TASK DETAILS:
Go over the records and copy every line with the string "machine".

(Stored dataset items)
++++++++++++++++++++

Approximate values from a learned model for known or invented materials

With ML-r2SCAN, we obtain for the cesium gold sulfide Cs4Au6S5 (P31m) (at 300 K) an isotopically pure κ_ph of 0.41 W/m·K.
With ML-r2SCAN, we obtain for LiMnSbO6 (P312) an effective hole mass of 4.0 m₀.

Compound	Symmetry	Case	Method	Surface energy [J/m²]
Sc3Zn	#166	(0001) surface	ML-r2SCAN+rVV10	1.43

Task: estimate the ML-r²SCAN+SOC result for CoSbAs in P2_1/c.
Answer: VB spin splitting 0.00 meV

Task: estimate the ML-r²SCAN+SOC result for Na5PPo in P4/mmm.
Answer: VB spin splitting 0.00 meV

Task: estimate the ML-r²SCAN+SOC result for RbZnF3 in Cmcm.
Answer: VB spin splitting 0.00 meV

Q: What does ML-r²SCAN+SOC give for CsRbSn2As2 in Cmmm?
A: The VB spin splitting is 0.00 meV.

Q: What does ML-r²SCAN+SOC give for RbAgGa2Br8 in P-3?
A: The VB spin splitting is 0.00 meV.

Q: What does ML-r²SCAN+SOC give for SrSc2Se4 in Pm-3?
A: The VB spin splitting is 0.00 meV.

Q: What does ML-r²SCAN+SOC give for LaAu3S3 in I-4?
A: The VB spin splitting is 21.97 meV.

Q: What does ML-r²SCAN+SOC give for La4Y3InO12 in P-1?
A: The VB spin splitting is 0.00 meV.

Q: What does ML-r²SCAN+SOC give for CaSe3 in Pc?
A: The VB spin splitting is 7.17 meV.

Task: estimate the ML-r²SCAN+SOC result for BiCoSeO6 in P-31c.
Answer: VB spin splitting 0.00 meV

Task: estimate the ML-r²SCAN+SOC result for Hg2Sb3Br in C2/c.
Answer: VB spin splitting 0.00 meV

Q: What does ML-r²SCAN+SOC give for Rb2Ga4O7 in P-31m?
A: The VB spin splitting is 0.00 meV.

Q: What does ML-r²SCAN+SOC give for Cs3Cu3P2 in R-3m?
A: The VB spin splitting is 0.00 meV.

Q: What does ML-r²SCAN+SOC give for RbNa2TlCl6 in R3?
A: The VB spin splitting is 16.15 meV.

Q: What does ML-r²SCAN+SOC give for K3TcH8 in I-42m?
A: The VB spin splitting is 0.04 meV.

Task: estimate the ML-r²SCAN+SOC result for RbBa3NbO6 in R-3c.
Answer: VB spin splitting 0.00 meV

Q: What does ML-r²SCAN+SOC give for LaPSe4 in P2_1/c?
A: The VB spin splitting is 0.00 meV.

Q: What does ML-r²SCAN+SOC give for FrLi3SeS in P3m1?
A: The VB spin splitting is 0.04 meV.

Q: What does ML-r²SCAN+SOC give for Ca4V2Se5S5 in P2_1/c?
A: The VB spin splitting is 0.00 meV.

Q: What does ML-r²SCAN+SOC give for SrCa6Pd3O12 in P1?
A: The VB spin splitting is 3.42 meV.

Task: estimate the ML-r²SCAN+SOC result for NaGa3 in I-4m2.
Answer: VB spin splitting 16.90 meV

Q: What does ML-r²SCAN+SOC give for Ca3GeF2 in Cmcm?
A: The VB spin splitting is 0.00 meV.

Q: What does ML-r²SCAN+SOC give for Ru2AsP3 in Pm?
A: The VB spin splitting is 15.22 meV.

Task: estimate the ML-r²SCAN+SOC result for Cs2NiClF3 in Immm.
Answer: VB spin splitting 0.00 meV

At the ML-r²SCAN+rVV10 level, Ca$_{4}$As$_{2}$S (space group I$\bar{4}$2d) shows a bulk modulus of 49.4 GPa.
According to ML-r2SCAN, Y3Rh2AgIn3 (space group P-62m) has a bulk modulus of 95 GPa.
At the ML-r2SCAN level, Be$_{2}$AgMg$_{3}$ (space group P4/mmm) shows a bulk modulus of 64 GPa.
At the ML-r2SCAN level, Ga$_{2}$Ta$_{5}$Sb (space group Fmmm) shows a bulk modulus of 192 GPa.
At the ML-r2SCAN level, Pd$_{8}$Zn$_{3}$Al$_{3}$Mg$_{2}$ (space group P$\bar{6}$2c) shows a bulk modulus of 137 GPa.
At the ML-r2SCAN level, IrScLiAs (space group F$\bar{4}$3m) shows a bulk modulus of 134 GPa.
According to ML-r2SCAN, Pt$_{3}$Os$_{2}$NiCe (space group P4/mmm) has a bulk modulus of 228 GPa.
According to ML-r²SCAN+rVV10, NaPO$_{2}$F$_{2}$ (space group C2/c) has a bulk modulus of 24.2 GPa.
At the ML-r2SCAN level, Zn$_{4}$Al$_{4}$La$_{3}$Ca (space group P3m1) shows a bulk modulus of 57 GPa.
At the ML-r²SCAN+rVV10 level, Ir$_{2}$RhS$_{5}$ (space group P$\bar{1}$) shows a bulk modulus of 145 GPa.
At the ML-r2SCAN level, V$_{3}$Hf$_{9}$Ba$_{11}$InN$_{24}$ (space group Cmm2) shows a bulk modulus of 109 GPa.
According to ML-r²SCAN+rVV10, RhVTe4 (space group Cm) has a bulk modulus of 39.4 GPa.
According to ML-r2SCAN, LaY2Ta6N9 (space group C2/m) has a bulk modulus of 256 GPa.
At the ML-r²SCAN+U level, AgCu3Cr4O12 (space group Im-3) shows a bulk modulus of 226 GPa.
According to ML-r²SCAN+U+rVV10, Al$_{3}$O$_{4}$ (space group C2/c) has a bulk modulus of 167 GPa.
At the ML-r²SCAN+U level, Pb7MnNb2O10 (space group C2/m) shows a bulk modulus of 55 GPa.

ML-DFT-r2SCAN gives Cd2NiO4Zn in C2/c, monoclinic a static dielectric constant of 18.8. ML-DFT-r2SCAN predicts that As2RbRu2V8W in I-4m2, tetragonal has a phonon-limited resistivity at 300 K of 52 μΩ cm. ML-r2SCAN+rVV10 predicts that R-3c InF3(01-12) with a Pnma SnS(100) overlayer (remark: this method failed a lab check) has a work of separation of 0.33 J/m². ML-DFT-r2SCAN gives FKO3W in P2_1/m, monoclinic a formation energy of -2.57 eV per atom. ML-RPBE predicts that the (1 0 0) facet of Bi5La6Sb in C2/m, monoclinic has an adsorption energy of H by RPBE of 0.57 eV. ML-r2SCAN+rVV10 with HSE06 band edges predicts that the Td-MoTe2–monolayer Bi2Te3 interface (remark: this method failed a lab check) has an electron barrier of -0.20 eV. ML-DFT-HSE06 gives K3Se2Tl in I-42d, tetragonal an estimated band gap of 2.52 eV. ML-DFT-r2SCAN predicts that the (11-22) surface of CaSi2 in P6/mmm has a work function of 3.71 eV. ML-DFT-r2SCAN predicts that BiMoZn in Imm2, orthorhombic has an estimated band gap of 0.00 eV. ML-DFT-r2SCAN gives Al3Ti7 in P-1, triclinic a formation energy of -0.28 eV per atom. ML-DFT-r2SCAN predicts that crystalline Zr deposited on Al2O3, interfacial oxygen 2 nm⁻² (remark: a learned potential made the glass; this method failed a lab check) has an effective work function of 3.59 eV. ML-HSE06 + SOC predicts that SiGe (56.25% Ge)/SiGe (75% Ge), strained to Si0.5Sn0.5 (001) (remark: this method failed a lab check) has an electron barrier from the first layer into the second of 0.15 eV.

Here we consider RuCo2Si, which has an ML-estimated Debye temperature of 580 K. Here we consider Ca2Tb2V2GeO12, which has an ML-estimated Debye temperature of 460 K. Here we consider RbFe2Sb2, which has an ML-estimated Debye temperature of 190 K. Here we consider Ca9Ni38, which has an ML-estimated Debye temperature of 390 K. Here we consider Nd0.178Y0.712Ir4Ge12, which has an ML-estimated Debye temperature of 280 K. Here we consider HPt4Rh2, which has an ML-estimated Debye temperature of 310 K. Here we consider Ni0.92Cu0.08, which has an ML-estimated Debye temperature of 480 K. Here we consider FeSn0.95Sb0.05, which has an ML-estimated Debye temperature of 350 K.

Approximate values from a learned model for known or invented materials

Compound & Symmetry & System & Method & E_vac − E_VBM [eV] \\
\hline
BaCa2Ge3O9 & P-1 & (010) surface, from the bulk band edges & ML-DFT (r2SCAN) & 6.68 \\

Properties predicted by machine learning for known or invented materials.

When rhombohedral Ag4CeAc3S8 (space group No. 166) is calculated with ML-r2SCAN+rVV10, the electron effective mass m* is 8.4 m_0.

When the (0001) surface of Li3La2Ni4Sb6Pt3 (space group P-3m1) is calculated with ML-r2SCAN meta-GGA, the WF is 3.24 eV.

When Al2SbAs (space group I-42d) (temperature: 300) is calculated with ML-r2SCAN+rVV10, the mean κ_lat at 300 K with no phonon–isotope scattering (r2SCAN phonon BTE) is 45 W/m·K.

When Sc-site Zr in tetragonal ScVO4 (space group No. 141) (growth conditions most conducive to defect formation) is calculated with ML-r2SCAN with HSE06 band edges (remark: further charges may be stable), the formation energy ΔEf with the Fermi level at the center of the bandgap is -0.93 eV.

# Values estimated by a neural network (not calculations)

[ML-r2SCAN] GdSi2 on InP(110): interfacial energy γ = -0.38 J/m2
A fitted model's guesses for real and hypothetical materials.

Within ML-r2SCAN meta-GGA, a-ZrO2 with a BiTa overlayer (remark: a learned potential made the glass; this method failed a lab check) is found to have an effective work function of 4.28 eV.
a-ZrO2 with a PdNb overlayer was studied in ML-r2SCAN meta-GGA (remark: a learned potential made the glass; this method failed a lab check), where its effective work function equals 4.13 eV.
Within ML-r2SCAN meta-GGA, PdMo on amorphous ZrO2 with 2 O/nm² between them (remark: a learned potential made the glass; this method failed a lab check) is found to have an effective work function of 4.43 eV.
Within ML-r2SCAN meta-GGA, Sr3Tc on amorphous ZrO2 (remark: a learned potential made the glass; this method failed a lab check) is found to have an effective work function of 3.54 eV.
Within ML-r2SCAN meta-GGA, a-SiO2 with an AlW overlayer (remark: a learned potential made the glass; this method failed a lab check) is found to have an effective work function of 3.98 eV.
Within ML-r2SCAN meta-GGA, a-HfSiO4 with a Mg3Sn overlayer, with 4.5 interfacial O atoms per nm² (remark: a learned potential made the glass; this method failed a lab check) is found to have an effective work function of 3.78 eV.
Within ML-r2SCAN meta-GGA, GaPb on amorphous ZrO2 (remark: a learned potential made the glass; this method failed a lab check) is found to have an effective work function of 4.09 eV.
a-HfO2 with a Ta3Ca overlayer, with 2 interfacial O atoms per nm² was studied in ML-r2SCAN meta-GGA (remark: a learned potential made the glass; this method failed a lab check), where its effective work function equals 3.37 eV.
Within ML-r2SCAN meta-GGA, a-HfO2 with a PtRu overlayer, with 2 interfacial O atoms per nm² (remark: a learned potential made the glass; this method failed a lab check) is found to have an effective work function of 5.11 eV.
IrTc on amorphous HfO2 with 7 O/nm² between them was studied in ML-r2SCAN meta-GGA (remark: a learned potential made the glass; this method failed a lab check), where its effective work function equals 5.43 eV.
a-Al2O3 with a Ti3Nb overlayer, with 2 interfacial O atoms per nm² was studied in ML-r2SCAN meta-GGA (remark: a learned potential made the glass; this method failed a lab check), where its effective work function equals 3.77 eV.
a-Al2O3 with a crystalline MoAlN2 overlayer, with 2 interfacial O atoms per nm² was studied in ML-r2SCAN meta-GGA (remark: a learned potential made the glass; this method failed a lab check), where its effective work function equals 4.09 eV.
Within ML-r2SCAN meta-GGA, Ru3Zn on amorphous HfO2 (remark: a learned potential made the glass; this method failed a lab check) is found to have an effective work function of 4.18 eV.
Within ML-r2SCAN meta-GGA, Ti3In on amorphous HfO2 (remark: a learned potential made the glass; this method failed a lab check) is found to have an effective work function of 3.61 eV.
crystalline NiRh on amorphous Al2O3 was studied in ML-r2SCAN meta-GGA (remark: a learned potential made the glass; this method failed a lab check), where its effective work function equals 4.98 eV.
a-Al2O3 with a crystalline NbZrN2 overlayer was studied in ML-r2SCAN meta-GGA (remark: a learned potential made the glass; this method failed a lab check), where its effective work function equals 4.08 eV.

Approximate values from a learned model for materials that may not exist.

Ga6O14Sr5 (Cmc2_1) / ML-r2SCAN / formation enthalpy: -2.56 eV/atom
AlInSr2 (Amm2) / ML-r2SCAN / formation enthalpy: -0.37 eV/atom
Cu2PbPtSTe3 (P-4) / ML-r2SCAN+rVV10 / formation enthalpy: -0.20 eV/atom
Au6Ba3Ca2Ga16P3 (P-1) / ML-r2SCAN / formation enthalpy: -0.54 eV/atom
# Properties predicted by machine learning for known or invented materials (not simulated directly)

formula; symmetry; method; E_onset (direct absorption, α = 1/μm) [eV]
SnF4 (tin(IV) fluoride); #14; ML-r²SCAN+rVV10 shifted to the HSE06 gap; 6.1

Estimates from a network trained on simulations (not first-principles results)

Task: estimate the ML-r2SCAN+rVV10 result for Ba2Li2SbAs [P-6m2].
Answer: mean electron effective mass 0.45 electron masses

{"compound": "Ba5P3F", "space_group": "I4/mcm", "system": "(001)-oriented surface, from the bulk band edges", "method": "ML-HSE06", "EA [eV]": 1.8}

++++++++++++++++++++

RESPONSE TO THIS EXERCISE:
Properties predicted by machine learning for known or invented materials.
# Properties predicted by machine learning for known or invented materials (not simulated directly)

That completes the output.